● **TASK**:
The entries that follow should be duplicated in full, without a single alteration.

▼

First-principles data

MgGeN₂ [I4̄2d, tetragonal], (110) facet, 5.0 Å film by HSE06 hybrid DFT → average distance from each atom to its closest neighbor 1.841 angstrom, extent of the slab's atomic coordinates along the surface normal 3.578 angstrom, smallest interatomic separation 1.732 angstrom
orthorhombic KCNS, (010) facet, 6.6 Å film by r2SCAN meta-GGA → average distance from each atom to its closest neighbor 1.688 angstrom, extent of the slab's atomic coordinates along the surface normal 5.576 angstrom, smallest interatomic separation 1.179 angstrom
Co4AgSe8 [F-43m], (001) surface, 10.0 Å film by r2SCAN meta-GGA → average distance from each atom to its closest neighbor 2.331 angstrom, extent of the slab's atomic coordinates along the surface normal 8.049 angstrom, smallest interatomic separation 2.233 angstrom
BiGaSnTe [R3m, rhombohedral], 2D slab, 1 layer by r2SCAN+D3(BJ) → average distance from each atom to its closest neighbor 2.703 angstrom, z_max − z_min of the atomic positions 5.220 angstrom, unit-cell parameter a 4.280 angstrom
Hf₃Ti₂C₂N₃ [Imm2, orthorhombic], (010) facet, 8.9 Å film by r2SCAN meta-GGA → average distance from each atom to its closest neighbor 2.142 angstrom, extent of the slab's atomic coordinates along the surface normal 6.849 angstrom, smallest interatomic separation 2.028 angstrom
La5PtZn4 [P4/mmm], (110) surface, 10.5 Å film by r2SCAN meta-GGA → average distance from each atom to its closest neighbor 3.068 angstrom, extent of the slab's atomic coordinates along the surface normal 8.096 angstrom, smallest interatomic separation 2.945 angstrom
FePtCu₂ [I4̄m2, tetragonal], (100) facet, 5.5 Å film by r2SCAN meta-GGA → average distance from each atom to its closest neighbor 2.562 angstrom, extent of the slab's atomic coordinates along the surface normal 3.848 angstrom, smallest interatomic separation 2.530 angstrom
BaHfS₃ [R3̄c, rhombohedral], (101̄0) facet, 8.1 Å film by HSE06 hybrid DFT → average distance from each atom to its closest neighbor 2.516 angstrom, extent of the slab's atomic coordinates along the surface normal 7.983 angstrom, smallest interatomic separation 2.315 angstrom
Cr₃C₂ [R3̄c, rhombohedral], (0001) facet, 6.8 Å film by GGA-PBEsol → average distance from each atom to its closest neighbor 1.880 angstrom, extent of the slab's atomic coordinates along the surface normal 6.294 angstrom, smallest interatomic separation 1.855 angstrom
Mg2Cd2ZnS5 [Imm2], (100) surface, 4.0 Å film by HSE06 hybrid DFT → average distance from each atom to its closest neighbor 2.354 angstrom, extent of the slab's atomic coordinates along the surface normal 2.451 angstrom, smallest interatomic separation 2.263 angstrom
SrZn2 [P6/mmm], (10-11) surface, 14.2 Å film by r2SCAN meta-GGA → average distance from each atom to its closest neighbor 2.799 angstrom, extent of the slab's atomic coordinates along the surface normal 11.92 angstrom, smallest interatomic separation 2.533 angstrom
body-centered cubic V, (0001) facet, 10.6 Å film by r2SCAN meta-GGA → average distance from each atom to its closest neighbor 2.423 angstrom, extent of the slab's atomic coordinates along the surface normal 9.616 angstrom
WAlO4 [C2/m], (110) surface, 4.8 Å film by HSE06 hybrid DFT → average distance from each atom to its closest neighbor 1.823 angstrom, extent of the slab's atomic coordinates along the surface normal 3.780 angstrom, smallest interatomic separation 1.802 angstrom
V₃Ru₃Ga₂ [R3m, rhombohedral], (112̄0) facet, 8.4 Å film by r2SCAN meta-GGA → average distance from each atom to its closest neighbor 2.478 angstrom, extent of the slab's atomic coordinates along the surface normal 7.179 angstrom, smallest interatomic separation 2.395 angstrom
MgAu₂F₈ [C2/m, monoclinic], 2D slab, 1 layer by HSE06+D3 → average distance from each atom to its closest neighbor 1.923 angstrom, z_max − z_min of the atomic positions 2.977 angstrom, unit-cell parameter a 6.490 angstrom, cell length b 8.967 angstrom
MgBeSe₂ [Cm, monoclinic], (010) facet, 3.8 Å film by HSE06 hybrid DFT → average distance from each atom to its closest neighbor 2.226 angstrom, extent of the slab's atomic coordinates along the surface normal 2.807 angstrom, smallest interatomic separation 2.118 angstrom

▲

● **RESPONSE FOR THIS EXERCISE**:
First-principles data

MgGeN₂ [I4̄2d, tetragonal], (110) facet, 5.0 Å film by HSE06 hybrid DFT → average distance from each atom to its closest neighbor 1.841 angstrom, extent of the slab's atomic coordinates along the surface normal 3.578 angstrom, smallest interatomic separation 1.732 angstrom
orthorhombic KCNS, (010) facet, 6.6 Å film by r2SCAN meta-GGA → average distance from each atom to its closest neighbor 1.688 angstrom, extent of the slab's atomic coordinates along the surface normal 5.576 angstrom, smallest interatomic separation 1.179 angstrom
Co4AgSe8 [F-43m], (001) surface, 10.0 Å film by r2SCAN meta-GGA → average distance from each atom to its closest neighbor 2.331 angstrom, extent of the slab's atomic coordinates along the surface normal 8.049 angstrom, smallest interatomic separation 2.233 angstrom
BiGaSnTe [R3m, rhombohedral], 2D slab, 1 layer by r2SCAN+D3(BJ) → average distance from each atom to its closest neighbor 2.703 angstrom, z_max − z_min of the atomic positions 5.220 angstrom, unit-cell parameter a 4.280 angstrom
Hf₃Ti₂C₂N₃ [Imm2, orthorhombic], (010) facet, 8.9 Å film by r2SCAN meta-GGA → average distance from each atom to its closest neighbor 2.142 angstrom, extent of the slab's atomic coordinates along the surface normal 6.849 angstrom, smallest interatomic separation 2.028 angstrom
La5PtZn4 [P4/mmm], (110) surface, 10.5 Å film by r2SCAN meta-GGA → average distance from each atom to its closest neighbor 3.068 angstrom, extent of the slab's atomic coordinates along the surface normal 8.096 angstrom, smallest interatomic separation 2.945 angstrom
FePtCu₂ [I4̄m2, tetragonal], (100) facet, 5.5 Å film by r2SCAN meta-GGA → average distance from each atom to its closest neighbor 2.562 angstrom, extent of the slab's atomic coordinates along the surface normal 3.848 angstrom, smallest interatomic separation 2.530 angstrom
BaHfS₃ [R3̄c, rhombohedral], (101̄0) facet, 8.1 Å film by HSE06 hybrid DFT → average distance from each atom to its closest neighbor 2.516 angstrom, extent of the slab's atomic coordinates along the surface normal 7.983 angstrom, smallest interatomic separation 2.315 angstrom
Cr₃C₂ [R3̄c, rhombohedral], (0001) facet, 6.8 Å film by GGA-PBEsol → average distance from each atom to its closest neighbor 1.880 angstrom, extent of the slab's atomic coordinates along the surface normal 6.294 angstrom, smallest interatomic separation 1.855 angstrom
Mg2Cd2ZnS5 [Imm2], (100) surface, 4.0 Å film by HSE06 hybrid DFT → average distance from each atom to its closest neighbor 2.354 angstrom, extent of the slab's atomic coordinates along the surface normal 2.451 angstrom, smallest interatomic separation 2.263 angstrom
SrZn2 [P6/mmm], (10-11) surface, 14.2 Å film by r2SCAN meta-GGA → average distance from each atom to its closest neighbor 2.799 angstrom, extent of the slab's atomic coordinates along the surface normal 11.92 angstrom, smallest interatomic separation 2.533 angstrom
body-centered cubic V, (0001) facet, 10.6 Å film by r2SCAN meta-GGA → average distance from each atom to its closest neighbor 2.423 angstrom, extent of the slab's atomic coordinates along the surface normal 9.616 angstrom
WAlO4 [C2/m], (110) surface, 4.8 Å film by HSE06 hybrid DFT → average distance from each atom to its closest neighbor 1.823 angstrom, extent of the slab's atomic coordinates along the surface normal 3.780 angstrom, smallest interatomic separation 1.802 angstrom
V₃Ru₃Ga₂ [R3m, rhombohedral], (112̄0) facet, 8.4 Å film by r2SCAN meta-GGA → average distance from each atom to its closest neighbor 2.478 angstrom, extent of the slab's atomic coordinates along the surface normal 7.179 angstrom, smallest interatomic separation 2.395 angstrom
MgAu₂F₈ [C2/m, monoclinic], 2D slab, 1 layer by HSE06+D3 → average distance from each atom to its closest neighbor 1.923 angstrom, z_max − z_min of the atomic positions 2.977 angstrom, unit-cell parameter a 6.490 angstrom, cell length b 8.967 angstrom
MgBeSe₂ [Cm, monoclinic], (010) facet, 3.8 Å film by HSE06 hybrid DFT → average distance from each atom to its closest neighbor 2.226 angstrom, extent of the slab's atomic coordinates along the surface normal 2.807 angstrom, smallest interatomic separation 2.118 angstrom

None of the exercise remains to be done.